◆ ABOUT THIS TASK
Pick out every line in the data below that holds "energy".

Dataset entries:
Estimates, from a fitted model

Columns: ML-estimated refractive index; ML-estimated room-temperature thermal conductivity [W m⁻¹ K⁻¹]; ML-estimated optical dielectric constant
K2H2SO5, 1.47, 1.1, 2.19
CuGeN2, 3.02, 23, 8.5
Cs2MgF4, 1.47, 1.1, 2.15
Hg3Cs2H2Cl8O, 1.73, 0.34, 3.01
CaZnSiS4, 2.20, 1.7, 4.92
CaZrSi2Te7 (C2), 3.31, 0.72, 9.6
Y3Se2O6Cl5, 1.75, 2.0, 3.14
Sr2.4Ca0.6NiPtO6, 2.08, 2.1, 4.33
Mg2IClO5, 1.71, 1.9, 2.96
CsSbCl4, 1.84, 0.41, 3.40
ZnAgCl3, 1.76, 0.50, 3.11
Al2FeS4, 2.43, 2.8, 5.9
Mo3Cd3Mg3Cs2S16, 2.28, 1.1, 4.79
SbH7C3SN2O4, 1.82, 1.4, 3.25
Yb4TiSe4O4, 2.59, 1.4, 7.6
Ni7Si3O12F2, 1.84, 5.6, 3.28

# Neural-network predictions for possibly hypothetical materials

Bi4FeS7 (C2/m) was studied in ML-r2SCAN+rVV10 (remark: without LO-TO splitting), where its highest zone-center phonon equals 302 cm-1.

Within ML-DFT (r2SCAN), Sr2YZn4Si4 (Immm) is found to have a plasma energy in r2SCAN of 3.3 eV.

{"compound": "F6Ni3O2Zr", "space_group": "P-3m1", "method": "ML-r²SCAN+rVV10", "hole mass (in the ab plane) [m_e]": 3}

Estimates, from a fitted model

For each compound: ML-estimated band gap [electronvolts]; ML-estimated Debye temperature [K]
Pr4Ge3Se6O6 (R-3): 2.51 255
Er0.1Ho1.9Ti2O7: 3.63 521
MgZn3Se4: 2.97 268
AgAlGeSe4: 2.22 215
Lu0.18Pr0.82VO4: 3.34 388
Ga2SnPbSe6: 1.69 181
Sn3Sc2Se7: 0.82 209
Mg0.7Ca0.3Nb2O6: 3.95 522
LuGaWO6: 3.77 423
LiSb0.6Bi0.4S2: 1.05 237
MnPbO3: 1.64 327
Rb2Na0.03Ag0.97BiBr6: 2.10 139
Rb0.2Na0.8Br: 6.72 191
La4AlSbS9: 2.30 274
TeO(P2O7): 4.42 452
Rb2NaGaCl6: 5.18 217
KCuGa2Se4: 1.76 210
Pt(YS2)2: 1.26 280
Ba2La0.97Sm0.03NbO6: 3.96 335
Y0.06La2.94GdSe6: 1.35 232
Ga0.26In0.74As0.56Sb0.44: 0.29 237
Yb3ClO4: 3.91 318
Zn0.5Hg0.5Se0.1S0.9: 1.56 220
Nd0.5GeCr0.5Te3: 0.26 181
CdRuF6: 2.39 242
Si0.8Sn0.2S: 1.67 291
Rb0.05K0.95CuS2: 1.55 237
Cd0.05Ga0.95Sb0.91Te0.09: 0.75 254
BiOBr0.98I0.02 (P4/nmm): 2.61 165
K5RbTi3Se3S6: 1.64 217
Na2Ga2GeSe6: 2.57 189
Ba3Bi1.5Nd0.5SO9: 3.11 271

The (101) surface of AlC3N5 in Pmmn (from the bulk band edges) was studied in ML-HSE06, where its ionisation energy equals 7.49 eV.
Estimates, from a fitted model

Table. ML-estimated room-temperature thermal conductivity [W/(m K)].
Zr0.65Ti0.35CoSb, 12
KSmTe2, 1.8
Si2Pd, 29
Fe5P4, 6.2
K3Na2La3Sb2Te10, 0.58
Ba0.7Hg0.3Se, 0.66
K2Tl2SiSb4, 0.78
Cu3NbS3.5Se0.5, 2.8
CsAg4Se3, 0.26
Mn3Sn2Te6, 1.2
Cs2AgLuBr6, 0.38
Si3Pd, 18
Cr3Ag3B4Pb4S16, 0.74
LaHSi2O6, 2.5
CaSr2Bi2, 1.2
InSiSe3, 1.3
LaZnSe3Ag (space group Cmcm, No. 63), 0.77
ZrP2O6F2 (space group P21, No. 4), 3.9
Nb3C, 22
Yb0.02Sc0.98BO3, 20
germanium carbide, 536
Sb2Te2.44Se0.56, 1.0
NaPO2, 3.1
Mg4Zr3O10, 5.4
Cd(Ga15Se23)2, 1.9
EuCo4Au, 15
Tm0.001Zn1.3Mo0.699O4, 2.9
Sr3SbAs, 1.2
Ag3SBr0.66I0.34 (space group Pm-3m), 0.26
Co3H7, 21
Y5Co0.6Ni1.4Sb (space group I4/mcm, No. 140), 1.1
NaZnCl3, 1.0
Machine-learning estimates for possibly hypothetical materials:

At the ML-r²SCAN level, Ti4CaN5 (space group I4/m) shows a direction-averaged coefficient of linear thermal expansion (CLTE) at room temperature of 9.1 ×10⁻⁶ K⁻¹. At the ML-r2SCAN+U level, WCoCa2O6 (space group Fm-3m) shows a direction-averaged coefficient of linear thermal expansion (CLTE) at room temperature of 11.4 ×10⁻⁶ K⁻¹. According to ML-r²SCAN, RhIn3S6 (space group Fdd2) has a direction-averaged coefficient of linear thermal expansion (CLTE) at room temperature of 9.1 ×10⁻⁶ K⁻¹. According to ML-r²SCAN, Nb3C2 (space group P4/mbm) has a direction-averaged coefficient of linear thermal expansion (CLTE) at room temperature of 5.2 ×10⁻⁶ K⁻¹. According to ML-r²SCAN, In7AuSn16 (space group Fm-3m) has a direction-averaged coefficient of linear thermal expansion (CLTE) at room temperature of 18.4 ×10⁻⁶ K⁻¹. According to ML-r²SCAN, Zn3CdS4 (space group P-43m) has a direction-averaged coefficient of linear thermal expansion (CLTE) at room temperature of 6.8 ×10⁻⁶ K⁻¹. At the ML-r²SCAN level, Ni9Al27Nb4Ca6 (space group P4/nmm) shows a direction-averaged coefficient of linear thermal expansion (CLTE) at room temperature of 10.7 ×10⁻⁶ K⁻¹. According to ML-r2SCAN, quasi-harmonic to first order, TiCaBaO4 (space group R3) has a mean linear thermal expansion coefficient at room temperature from r2SCAN of 9.7 ×10⁻⁶ K⁻¹.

◆ SOLUTION TO THE EXERCISE
Within ML-DFT (r2SCAN), Sr2YZn4Si4 (Immm) is found to have a plasma energy in r2SCAN of 3.3 eV.
The (101) surface of AlC3N5 in Pmmn (from the bulk band edges) was studied in ML-HSE06, where its ionisation energy equals 7.49 eV.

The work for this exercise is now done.